● **Your goal**
Each entry here is to be restated word for word.

● **Provided data**
Estimates, from a fitted model

# ML-estimated bulk modulus [gigapascals]; ML-estimated thermal conductivity k [W/(m K)]; ML-estimated Debye temperature [kelvin]; ML-estimated average atomic volume [Å³]
CaSi3Pd5 | 138, 18.4, 297, 15.90
AgFe3Se2S8 | 51, 2.09, 301, 18.84
Bi10K9Se15 | 29.3, 0.79, 161, 31.9
Ba3Cu3V4Se16 | 30.4, 0.85, 187, 25.1
AlCo4CsO8 | 117, 4.02, 406, 12.00
Co2Ba3O6 | 104, 1.66, 303, 15.59
Ag3VTe4 | 19.5, 0.82, 129, 30.1
Cu3K2P3 | 37.9, 5.4, 272, 20.8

Estimates from a network trained on simulations for real and hypothetical materials (not calculations):

[ML-r²SCAN] Si2TiPt3 [Pmm2]: product of resistivity and mean free path = 22.0 ×10⁻¹⁶ Ω m²
[ML-r²SCAN] Sr6Al5Ga4Au3 [R-3m]: product of resistivity and mean free path = 36.1 ×10⁻¹⁶ Ω m²
[ML-r²SCAN] Sr6ZnBi [Amm2]: product of resistivity and mean free path = 60.7 ×10⁻¹⁶ Ω m²
[ML-r²SCAN] LaVInPPd [R3]: product of resistivity and mean free path = 40.0 ×10⁻¹⁶ Ω m²
[ML-r²SCAN] Sr5Cd3Ga4P3Pt7 [I-4m2]: product of resistivity and mean free path = 25.9 ×10⁻¹⁶ Ω m²
[ML-r²SCAN] Mg3Zr2Ta6Te3 [P6_3/mmc]: product of resistivity and mean free path = 32.3 ×10⁻¹⁶ Ω m²
[ML-r²SCAN] Be12NbCr3Mo2 [C2]: product of resistivity and mean free path = 33.8 ×10⁻¹⁶ Ω m²
[ML-r²SCAN] Mg2Ca [Pnma]: product of resistivity and mean free path = 16.6 ×10⁻¹⁶ Ω m²
[ML-r²SCAN] TiSiAu [R3m]: product of resistivity and mean free path = 22.1 ×10⁻¹⁶ Ω m²
[ML-r²SCAN] Ge3Co4Al2 [C2/m]: product of resistivity and mean free path = 20.6 ×10⁻¹⁶ Ω m²
[ML-r²SCAN] Sr2Mg7 [R-3m]: product of resistivity and mean free path = 19.2 ×10⁻¹⁶ Ω m²
[ML-r²SCAN] La42Be3Ni14Pd9Pt2 [Immm]: product of resistivity and mean free path = 33.2 ×10⁻¹⁶ Ω m²
[ML-r²SCAN] Ca11In3Ga5Ag [P4/mmm]: product of resistivity and mean free path = 23.5 ×10⁻¹⁶ Ω m²
[ML-r²SCAN] HfTaTi8Ag10 [P-3]: product of resistivity and mean free path = 24.8 ×10⁻¹⁶ Ω m²
[ML-r²SCAN] Y4Sn3Cu [P4/mmm]: product of resistivity and mean free path = 26.5 ×10⁻¹⁶ Ω m²
[ML-r²SCAN] WCr3 [P4/mmm]: product of resistivity and mean free path = 23.2 ×10⁻¹⁶ Ω m²
[ML-r²SCAN] Ta3NiLi [I4mm]: product of resistivity and mean free path = 12.1 ×10⁻¹⁶ Ω m²
[ML-r²SCAN] YSe [P6_3/mmc]: product of resistivity and mean free path = 34.0 ×10⁻¹⁶ Ω m²
[ML-r²SCAN] TiPd8In2 [C2/m]: product of resistivity and mean free path = 18.0 ×10⁻¹⁶ Ω m²
[ML-r²SCAN] Ti2SnC [P63/mmc]: product of resistivity and mean free path = 13.0 ×10⁻¹⁶ Ω m²
[ML-r²SCAN] Li4YMg2Sc2Zn6 [Cmcm]: product of resistivity and mean free path = 18.3 ×10⁻¹⁶ Ω m²
[ML-r²SCAN] Nd3HfAl4 [Pmma]: product of resistivity and mean free path = 29.2 ×10⁻¹⁶ Ω m²
[ML-r²SCAN] Y3Pt4Al2 [C2/m]: product of resistivity and mean free path = 16.4 ×10⁻¹⁶ Ω m²
[ML-r²SCAN] Ti3CoSn2Ir3 [Pbam]: product of resistivity and mean free path = 35.1 ×10⁻¹⁶ Ω m²
[ML-r²SCAN] Hf5MoC4 [P2_1/m]: product of resistivity and mean free path = 22.2 ×10⁻¹⁶ Ω m²
[ML-r²SCAN] Ba2AuPt4Sn3 [P-4m2]: product of resistivity and mean free path = 16.5 ×10⁻¹⁶ Ω m²
[ML-r²SCAN] Pu2Ti2O5Te2 [I4/mmm]: product of resistivity and mean free path = 157 ×10⁻¹⁶ Ω m²
[ML-r²SCAN] Ti2Ni4GaSb [P-3m1]: product of resistivity and mean free path = 18.0 ×10⁻¹⁶ Ω m²
[ML-r²SCAN] Sr2Ca3Cd5Fe3Co2 [Imma]: product of resistivity and mean free path = 26.8 ×10⁻¹⁶ Ω m²
[ML-r²SCAN] TiPtRhZn [F-43m]: product of resistivity and mean free path = 10.1 ×10⁻¹⁶ Ω m²
[ML-r²SCAN] Ni2Au [Pnma]: product of resistivity and mean free path = 10.0 ×10⁻¹⁶ Ω m²
[ML-r²SCAN] YNiB4 [I4/mmm]: product of resistivity and mean free path = 24.0 ×10⁻¹⁶ Ω m²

● **Result of this task**
Estimates, from a fitted model

# ML-estimated bulk modulus [gigapascals]; ML-estimated thermal conductivity k [W/(m K)]; ML-estimated Debye temperature [kelvin]; ML-estimated average atomic volume [Å³]
CaSi3Pd5 | 138, 18.4, 297, 15.90
AgFe3Se2S8 | 51, 2.09, 301, 18.84
Bi10K9Se15 | 29.3, 0.79, 161, 31.9
Ba3Cu3V4Se16 | 30.4, 0.85, 187, 25.1
AlCo4CsO8 | 117, 4.02, 406, 12.00
Co2Ba3O6 | 104, 1.66, 303, 15.59
Ag3VTe4 | 19.5, 0.82, 129, 30.1
Cu3K2P3 | 37.9, 5.4, 272, 20.8

Estimates from a network trained on simulations for real and hypothetical materials (not calculations):

[ML-r²SCAN] Si2TiPt3 [Pmm2]: product of resistivity and mean free path = 22.0 ×10⁻¹⁶ Ω m²
[ML-r²SCAN] Sr6Al5Ga4Au3 [R-3m]: product of resistivity and mean free path = 36.1 ×10⁻¹⁶ Ω m²
[ML-r²SCAN] Sr6ZnBi [Amm2]: product of resistivity and mean free path = 60.7 ×10⁻¹⁶ Ω m²
[ML-r²SCAN] LaVInPPd [R3]: product of resistivity and mean free path = 40.0 ×10⁻¹⁶ Ω m²
[ML-r²SCAN] Sr5Cd3Ga4P3Pt7 [I-4m2]: product of resistivity and mean free path = 25.9 ×10⁻¹⁶ Ω m²
[ML-r²SCAN] Mg3Zr2Ta6Te3 [P6_3/mmc]: product of resistivity and mean free path = 32.3 ×10⁻¹⁶ Ω m²
[ML-r²SCAN] Be12NbCr3Mo2 [C2]: product of resistivity and mean free path = 33.8 ×10⁻¹⁶ Ω m²
[ML-r²SCAN] Mg2Ca [Pnma]: product of resistivity and mean free path = 16.6 ×10⁻¹⁶ Ω m²
[ML-r²SCAN] TiSiAu [R3m]: product of resistivity and mean free path = 22.1 ×10⁻¹⁶ Ω m²
[ML-r²SCAN] Ge3Co4Al2 [C2/m]: product of resistivity and mean free path = 20.6 ×10⁻¹⁶ Ω m²
[ML-r²SCAN] Sr2Mg7 [R-3m]: product of resistivity and mean free path = 19.2 ×10⁻¹⁶ Ω m²
[ML-r²SCAN] La42Be3Ni14Pd9Pt2 [Immm]: product of resistivity and mean free path = 33.2 ×10⁻¹⁶ Ω m²
[ML-r²SCAN] Ca11In3Ga5Ag [P4/mmm]: product of resistivity and mean free path = 23.5 ×10⁻¹⁶ Ω m²
[ML-r²SCAN] HfTaTi8Ag10 [P-3]: product of resistivity and mean free path = 24.8 ×10⁻¹⁶ Ω m²
[ML-r²SCAN] Y4Sn3Cu [P4/mmm]: product of resistivity and mean free path = 26.5 ×10⁻¹⁶ Ω m²
[ML-r²SCAN] WCr3 [P4/mmm]: product of resistivity and mean free path = 23.2 ×10⁻¹⁶ Ω m²
[ML-r²SCAN] Ta3NiLi [I4mm]: product of resistivity and mean free path = 12.1 ×10⁻¹⁶ Ω m²
[ML-r²SCAN] YSe [P6_3/mmc]: product of resistivity and mean free path = 34.0 ×10⁻¹⁶ Ω m²
[ML-r²SCAN] TiPd8In2 [C2/m]: product of resistivity and mean free path = 18.0 ×10⁻¹⁶ Ω m²
[ML-r²SCAN] Ti2SnC [P63/mmc]: product of resistivity and mean free path = 13.0 ×10⁻¹⁶ Ω m²
[ML-r²SCAN] Li4YMg2Sc2Zn6 [Cmcm]: product of resistivity and mean free path = 18.3 ×10⁻¹⁶ Ω m²
[ML-r²SCAN] Nd3HfAl4 [Pmma]: product of resistivity and mean free path = 29.2 ×10⁻¹⁶ Ω m²
[ML-r²SCAN] Y3Pt4Al2 [C2/m]: product of resistivity and mean free path = 16.4 ×10⁻¹⁶ Ω m²
[ML-r²SCAN] Ti3CoSn2Ir3 [Pbam]: product of resistivity and mean free path = 35.1 ×10⁻¹⁶ Ω m²
[ML-r²SCAN] Hf5MoC4 [P2_1/m]: product of resistivity and mean free path = 22.2 ×10⁻¹⁶ Ω m²
[ML-r²SCAN] Ba2AuPt4Sn3 [P-4m2]: product of resistivity and mean free path = 16.5 ×10⁻¹⁶ Ω m²
[ML-r²SCAN] Pu2Ti2O5Te2 [I4/mmm]: product of resistivity and mean free path = 157 ×10⁻¹⁶ Ω m²
[ML-r²SCAN] Ti2Ni4GaSb [P-3m1]: product of resistivity and mean free path = 18.0 ×10⁻¹⁶ Ω m²
[ML-r²SCAN] Sr2Ca3Cd5Fe3Co2 [Imma]: product of resistivity and mean free path = 26.8 ×10⁻¹⁶ Ω m²
[ML-r²SCAN] TiPtRhZn [F-43m]: product of resistivity and mean free path = 10.1 ×10⁻¹⁶ Ω m²
[ML-r²SCAN] Ni2Au [Pnma]: product of resistivity and mean free path = 10.0 ×10⁻¹⁶ Ω m²
[ML-r²SCAN] YNiB4 [I4/mmm]: product of resistivity and mean free path = 24.0 ×10⁻¹⁶ Ω m²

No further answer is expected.